WHAT TO DO:
After finding the line that includes "K₂Ba₂Mg₃Ge₂O₈ & C2" in the records below, transcribe it and each line after it through the last, exactly, and add nothing.

* * * * * * *

Surrogate-model predictions for known or invented materials (not simulated directly):

formula & space group & functional & estimated electronic band gap [eV] \\
\hline
K₂Sc₂NpS₆ & C2/m & ML-HSE06 hybrid DFT & 2.8 \\
Rh(NO₃)₃ & R-3c & ML-GW (G0W0 from r2SCAN) & 4.1 \\
K₂Ba₂Mg₃Ge₂O₈ & C2 & ML-G0W0 with spin-orbit coupling & 4.6 \\
GdHIBr & C2/c & ML-HSE06 hybrid DFT & 4.0 \\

* * * * * * *

EXERCISE RESULT:
K₂Ba₂Mg₃Ge₂O₈ & C2 & ML-G0W0 with spin-orbit coupling & 4.6 \\
GdHIBr & C2/c & ML-HSE06 hybrid DFT & 4.0 \\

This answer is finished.